Two lines in the listing below mark the span: one contains "O -4.427 -1.625 -14.335" and one contains "N -6.405 3.431 -11.39". Reproduce both of them and everything between, exactly.
════
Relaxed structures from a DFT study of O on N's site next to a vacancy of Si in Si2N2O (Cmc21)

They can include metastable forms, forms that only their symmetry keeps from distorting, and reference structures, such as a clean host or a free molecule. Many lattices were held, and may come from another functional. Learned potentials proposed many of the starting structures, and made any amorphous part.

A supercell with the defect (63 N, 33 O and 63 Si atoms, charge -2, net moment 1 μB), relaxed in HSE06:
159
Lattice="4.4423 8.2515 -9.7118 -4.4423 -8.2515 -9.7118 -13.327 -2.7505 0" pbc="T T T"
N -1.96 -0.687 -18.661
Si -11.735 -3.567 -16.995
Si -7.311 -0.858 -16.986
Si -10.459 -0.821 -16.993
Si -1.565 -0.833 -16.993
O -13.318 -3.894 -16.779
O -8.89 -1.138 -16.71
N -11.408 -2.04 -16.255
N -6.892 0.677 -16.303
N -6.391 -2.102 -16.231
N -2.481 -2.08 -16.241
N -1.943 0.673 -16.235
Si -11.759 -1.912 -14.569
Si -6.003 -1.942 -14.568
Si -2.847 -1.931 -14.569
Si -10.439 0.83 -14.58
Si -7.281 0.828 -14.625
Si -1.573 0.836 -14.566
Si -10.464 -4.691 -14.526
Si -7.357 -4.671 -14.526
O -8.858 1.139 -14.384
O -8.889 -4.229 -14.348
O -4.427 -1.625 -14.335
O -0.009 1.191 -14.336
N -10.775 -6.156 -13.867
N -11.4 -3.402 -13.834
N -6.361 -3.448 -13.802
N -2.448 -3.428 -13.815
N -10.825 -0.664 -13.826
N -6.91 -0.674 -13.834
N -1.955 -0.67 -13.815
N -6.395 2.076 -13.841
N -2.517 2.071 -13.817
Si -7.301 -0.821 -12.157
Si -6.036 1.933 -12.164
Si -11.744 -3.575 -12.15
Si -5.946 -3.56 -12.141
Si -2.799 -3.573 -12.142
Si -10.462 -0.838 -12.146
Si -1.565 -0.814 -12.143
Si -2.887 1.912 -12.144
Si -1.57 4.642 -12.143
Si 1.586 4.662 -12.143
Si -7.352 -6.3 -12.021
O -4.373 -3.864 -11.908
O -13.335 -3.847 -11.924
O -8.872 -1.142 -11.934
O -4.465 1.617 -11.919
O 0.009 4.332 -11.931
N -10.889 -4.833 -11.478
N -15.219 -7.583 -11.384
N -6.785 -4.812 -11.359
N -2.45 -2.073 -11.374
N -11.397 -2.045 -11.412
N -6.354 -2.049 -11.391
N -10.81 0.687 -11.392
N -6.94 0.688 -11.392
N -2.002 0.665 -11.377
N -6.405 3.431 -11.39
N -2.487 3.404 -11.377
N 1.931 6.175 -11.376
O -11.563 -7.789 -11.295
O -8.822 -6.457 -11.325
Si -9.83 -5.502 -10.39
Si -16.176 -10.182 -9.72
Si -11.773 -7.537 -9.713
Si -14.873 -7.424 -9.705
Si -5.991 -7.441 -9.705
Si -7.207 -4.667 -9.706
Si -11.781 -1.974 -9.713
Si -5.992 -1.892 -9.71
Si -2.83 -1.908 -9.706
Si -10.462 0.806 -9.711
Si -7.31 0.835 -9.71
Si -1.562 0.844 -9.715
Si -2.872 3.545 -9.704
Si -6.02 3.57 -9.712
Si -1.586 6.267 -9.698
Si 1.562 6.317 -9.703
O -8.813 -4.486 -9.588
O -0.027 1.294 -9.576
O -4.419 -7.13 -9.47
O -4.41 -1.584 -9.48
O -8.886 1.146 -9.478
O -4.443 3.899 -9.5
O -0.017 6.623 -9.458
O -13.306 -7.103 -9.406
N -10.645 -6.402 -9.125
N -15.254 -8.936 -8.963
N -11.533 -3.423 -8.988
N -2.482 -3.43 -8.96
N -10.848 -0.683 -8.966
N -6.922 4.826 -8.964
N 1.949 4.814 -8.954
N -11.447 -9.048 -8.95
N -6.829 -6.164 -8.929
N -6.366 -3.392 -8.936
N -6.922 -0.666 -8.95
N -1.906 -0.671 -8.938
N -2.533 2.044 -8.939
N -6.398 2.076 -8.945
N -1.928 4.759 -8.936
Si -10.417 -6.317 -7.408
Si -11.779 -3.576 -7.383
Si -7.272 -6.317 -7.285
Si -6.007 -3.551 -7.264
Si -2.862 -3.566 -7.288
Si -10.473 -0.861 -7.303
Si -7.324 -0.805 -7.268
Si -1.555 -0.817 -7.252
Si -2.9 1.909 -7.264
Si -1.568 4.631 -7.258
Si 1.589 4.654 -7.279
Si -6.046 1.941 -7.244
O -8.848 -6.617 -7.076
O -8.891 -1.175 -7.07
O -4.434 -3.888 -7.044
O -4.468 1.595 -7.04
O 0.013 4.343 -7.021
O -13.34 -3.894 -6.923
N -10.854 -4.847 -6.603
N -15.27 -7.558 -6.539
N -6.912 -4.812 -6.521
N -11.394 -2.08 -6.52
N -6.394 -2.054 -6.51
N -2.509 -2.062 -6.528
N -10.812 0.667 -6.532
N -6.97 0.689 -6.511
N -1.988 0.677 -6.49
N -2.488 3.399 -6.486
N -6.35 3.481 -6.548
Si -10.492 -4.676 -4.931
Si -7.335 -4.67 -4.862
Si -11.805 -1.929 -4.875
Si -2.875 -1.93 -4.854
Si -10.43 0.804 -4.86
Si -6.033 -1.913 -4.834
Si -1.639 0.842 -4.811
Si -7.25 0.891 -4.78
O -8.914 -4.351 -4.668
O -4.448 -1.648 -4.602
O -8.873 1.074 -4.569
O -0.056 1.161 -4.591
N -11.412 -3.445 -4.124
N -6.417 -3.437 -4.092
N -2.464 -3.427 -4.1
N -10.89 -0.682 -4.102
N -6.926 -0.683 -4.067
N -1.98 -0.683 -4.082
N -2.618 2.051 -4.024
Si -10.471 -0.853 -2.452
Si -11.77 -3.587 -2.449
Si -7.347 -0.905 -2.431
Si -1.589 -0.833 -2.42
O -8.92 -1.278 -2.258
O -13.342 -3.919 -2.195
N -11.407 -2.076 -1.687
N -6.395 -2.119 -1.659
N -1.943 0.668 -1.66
════
— SOLUTION —
O -4.427 -1.625 -14.335
O -0.009 1.191 -14.336
N -10.775 -6.156 -13.867
N -11.4 -3.402 -13.834
N -6.361 -3.448 -13.802
N -2.448 -3.428 -13.815
N -10.825 -0.664 -13.826
N -6.91 -0.674 -13.834
N -1.955 -0.67 -13.815
N -6.395 2.076 -13.841
N -2.517 2.071 -13.817
Si -7.301 -0.821 -12.157
Si -6.036 1.933 -12.164
Si -11.744 -3.575 -12.15
Si -5.946 -3.56 -12.141
Si -2.799 -3.573 -12.142
Si -10.462 -0.838 -12.146
Si -1.565 -0.814 -12.143
Si -2.887 1.912 -12.144
Si -1.57 4.642 -12.143
Si 1.586 4.662 -12.143
Si -7.352 -6.3 -12.021
O -4.373 -3.864 -11.908
O -13.335 -3.847 -11.924
O -8.872 -1.142 -11.934
O -4.465 1.617 -11.919
O 0.009 4.332 -11.931
N -10.889 -4.833 -11.478
N -15.219 -7.583 -11.384
N -6.785 -4.812 -11.359
N -2.45 -2.073 -11.374
N -11.397 -2.045 -11.412
N -6.354 -2.049 -11.391
N -10.81 0.687 -11.392
N -6.94 0.688 -11.392
N -2.002 0.665 -11.377
N -6.405 3.431 -11.39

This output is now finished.